▸ **Required work**
Only an exact, complete copy of the listing will serve as the answer.

▸ **Collected material**

════════════════════

Computed values

compound; space group; theory; lowest zone-centre optic mode frequency (negative when imaginary) [cm^-1]
SrZnO2; P4/mmm; DFT (PBEsol); -246.6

════════════════════

▸ **Task response**
Computed values

compound; space group; theory; lowest zone-centre optic mode frequency (negative when imaginary) [cm^-1]
SrZnO2; P4/mmm; DFT (PBEsol); -246.6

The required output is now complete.